# Task to complete
Please repeat the lines below, exactly and only, from the one that holds "21. Ni₉GdMg₂ [R-3m, #166], Vac_Ni[0]" through the one that holds "24. CuZnLi₅ [C2, #5]: DFT-HSE06".

Source records
1. AgLaO (1 0 0) [P4/nmm, #129], 6.0 Å thick film: DFT (LDA) (remark: doubtful: it includes the strain energy of another functional's geometry) E_surf 0.86 J/m^2
2. CuRh₂Nb [P4/mmm, #123], Vac_Cu[0] defect, supercell size: 32 atoms: r²SCAN+SOC density of electronic states g(E) within roughly 0.4 eV on either side of the Fermi level 0.279 states/eV per atom
3. LaY2AlO6 [Pmn21]: DFT-r2SCAN unit-cell parameter a 8.921 angstrom, lattice constant b 5.585 angstrom, cell length c 5.586 angstrom
4. Sn₂Nb (1 0 1) [I4/mcm, #140], 4.3 Å thick film: DFT-r2SCAN density of electronic states g(E) within roughly 0.2 eV on either side of the Fermi level 0.697 states/eV per atom
5. Al8PNAs2Bi2Sb2 [Pm]: optPBE-vdW (remark: doubtful: it includes the strain energy of another functional's geometry) ΔE_f -0.23 eV atom⁻¹
6. NiNaAsO₄ [P-1, #2], Oᵢ[0] defect, supercell size: 42 atoms: N12-SX calculated max. energy gap near E_F 4.069 eV, calculated HOMO-LUMO gap 4.069 eV, cell spin magnetic moment 12 Bohr magnetons, largest single-site spin moment (m_max) 1.726 Bohr magnetons
7. CdAlSbSe [R3m], Sn substituting for Sb, 1 in 16: GAM calculated max. energy gap near E_F 0.437 eV, calculated HOMO-LUMO gap 0.000 eV
8. Ga5AlNP5 [Pm], neutral P vacancy (site 5 of 5), 24-atom cell: DD-r²SCANH calculated HOMO-LUMO gap 0.000 eV
9. CaSr₂NAs [Imma, #74], Bi_As defect, 1 in every 8 substituted: DFT-r2SCAN ΔE_sub 0.40 eV
10. SnWO5 [C2], In substituting for Sn, 1 in 4: GW (G0W0@r²SCAN) calculated max. energy gap near E_F 2.069 eV, calculated HOMO-LUMO gap 1.696 eV
11. Y₂SSeH₂ [P-3m1, #164], Vac_Se[0] defect, supercell size: 24 atoms: DD-r²SCANH (remark: doubtful) calculated max. energy gap near E_F 1.411 eV
12. Pb2CdSe2Te [P-3m1], neutral Cd vacancy, 24-atom cell, from the pure elements: MACE-MPA-0 (machine-learned potential) formation energy E_f 1.46 eV
13. Mg2Zn2S3Te [P3m1], neutral Zn interstitial, 32-atom cell, from the pure elements: PBEsol+D3(BJ) formation energy E_f 2.10 eV
14. Sr2PtH6 [Cmce], (110) surface, 10.3 Å film: DFT-r2SCAN electron affinity 1.76 eV
15. LaAg5 [F-43m], neutral B interstitial, 24-atom cell, La-rich: OFR2 (remark: doubtful: it includes the strain energy of another functional's geometry) formation energy E_f 1.68 eV
16. 3R beta-CuCNS [R3m], Mn substituting for Cu, 1 in 8: DFT (LDA) (remark: doubtful: it includes the strain energy of another functional's geometry) ΔE_sub 1.15 eV
17. Cu₄Pt₅ (1 1 0) [I4/mmm, #139], 11.4 Å thick film: r²SCAN+D3(BJ)-ATM work function φ 5.42 eV
18. PdY₅Te₄ (1 1 0) [I4/m, #87], 13.4 Å thick film: r²SCAN+SOC work function φ 3.34 eV
19. Ta2CrPd9 [P4/mmm], neutral Pd vacancy (site 1 of 4), 24-atom cell: DFT-PBEsol density of electronic states g(E) within roughly 0.4 eV on either side of the Fermi level 0.606 states/eV per atom, spin polarization near the Fermi level 47.79 %, cell spin magnetic moment 8.68 Bohr magnetons, largest single-site spin moment (m_max) 3.682 Bohr magnetons
20. Ag₃AsS₄ [I-42m, #121]: PET-OMat-S+D3(BJ) (machine-learned potential) G_Hill 11.34 GPa, aggregate Young's modulus Y (VRH) 32.01 GPa, elastic constant C11 69.25 GPa, elastic constant C12 57.25 GPa, elastic constant C13 54.82 GPa, elastic constant C33 67.37 GPa
21. Ni₉GdMg₂ [R-3m, #166], Vac_Ni[0] defect (site 3 of 3), 36-atom supercell, referenced to the pure elements: DFT-PBEsol formation energy E_f 1.66 eV
22. Cu2GaAsSe4 [I-42m], (100) surface, 14.2 Å film: DFT-HSE06 valence band maximum below the vacuum level 4.83 eV
23. FeBaN₃ [P-1, #2], Vac_N[0] defect (site 1 of 3), 30-atom supercell, referenced to the pure elements: optB88-vdW (remark: doubtful: it includes the strain energy of another functional's geometry) formation energy E_f 1.41 eV
24. CuZnLi₅ [C2, #5]: DFT-HSE06 V/N 15.8 Å3/atom
25. FeCo4Ga3 [R-3m], Ni substituting for Co (8-fold site), 1 in 16: DFT-r2SCAN ΔE_sub -0.28 eV
26. Cu₂Mg [P6₃/mmc, #194], Ag_Mg defect, 1 in every 12 substituted: r²SCAN+rVV10 ΔE_sub 0.43 eV
27. Cu2ZnSiSe2Te2 [Fmm2]: DFT-PBEsol V/N 23.4 Å3/atom
28. Rh3Cu [R-3m], (11-20) surface, 4.0 Å film: DFT-PBEsol E_surf 2.63 J/m^2
29. Ni₈PtPdCo₄Mn₂ [I-42m, #121]: r²SCAN-L net magnetization 1.19 μB per atom
30. Cu₄U₂As₅ (1 0 1) [I4/mmm, #139], 3.9 Å thick film: PBEsol+SOC (remark: doubtful) density of electronic states g(E) within roughly 0.2 eV on either side of the Fermi level 1.355 states/eV per atom, largest single-site spin moment (m_max) 0.866 Bohr magnetons, maximum absolute local orbital moment 1.784 Bohr magnetons
31. Al₂Ba₃O₆ [I4/mmm, #139]: AK13 calculated band gap E_g 3.44 eV
32. Al₃Co₃NbTa [P4mm, #99], Au_Co defect (next to 4 Al, 4 Co and 4 Ta), 1 in every 12 substituted: DFT-HSE06 (remark: doubtful) ΔE_sub 0.03 eV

# Solution to the problem
21. Ni₉GdMg₂ [R-3m, #166], Vac_Ni[0] defect (site 3 of 3), 36-atom supercell, referenced to the pure elements: DFT-PBEsol formation energy E_f 1.66 eV
22. Cu2GaAsSe4 [I-42m], (100) surface, 14.2 Å film: DFT-HSE06 valence band maximum below the vacuum level 4.83 eV
23. FeBaN₃ [P-1, #2], Vac_N[0] defect (site 1 of 3), 30-atom supercell, referenced to the pure elements: optB88-vdW (remark: doubtful: it includes the strain energy of another functional's geometry) formation energy E_f 1.41 eV
24. CuZnLi₅ [C2, #5]: DFT-HSE06 V/N 15.8 Å3/atom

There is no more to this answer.